Wherever the listing has a line with the string "density", copy that line out.

*Source material*.
# # # # #
Ti$_4$Rh$_5$Ni [P4/mmm] by DFT-PBEsol => ΔE$_f$ -0.7 eV per atom
Co$_3$NiSi$_8$ [Pm-3m], +2.4% uniaxial strain along [001] by DFT-PBE => density 4.878 g cm⁻³, mean nearest-neighbour distance 2.330 angstrom, shortest Co–neighbor distance in the first coordination shell 2.327 angstrom, maximum distance from Co to its first-shell neighbors 2.331 angstrom, avg. transverse strain ε$_T$ -0.947 %
Pb7C4Ge3 [R3m], at 3 GPa by DFT-PBE => computed bandgap energy 0.0 eV
CrNbN$_2$ [R-3m], at 20 GPa by DFT-PBEsol => near-Fermi-level density of states (DOS, window half-width ≈ 0.2 eV) 0.465 states/eV per atom, Fermi-surface average of v$_F$ 5.371 10⁵ m/s, degree of spin polarisation around E$_F$ -8.08 %, largest atomic spin magnetic moment 1.574 Bohr magnetons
# # # # #
*Task output*.
Co$_3$NiSi$_8$ [Pm-3m], +2.4% uniaxial strain along [001] by DFT-PBE => density 4.878 g cm⁻³, mean nearest-neighbour distance 2.330 angstrom, shortest Co–neighbor distance in the first coordination shell 2.327 angstrom, maximum distance from Co to its first-shell neighbors 2.331 angstrom, avg. transverse strain ε$_T$ -0.947 %
CrNbN$_2$ [R-3m], at 20 GPa by DFT-PBEsol => near-Fermi-level density of states (DOS, window half-width ≈ 0.2 eV) 0.465 states/eV per atom, Fermi-surface average of v$_F$ 5.371 10⁵ m/s, degree of spin polarisation around E$_F$ -8.08 %, largest atomic spin magnetic moment 1.574 Bohr magnetons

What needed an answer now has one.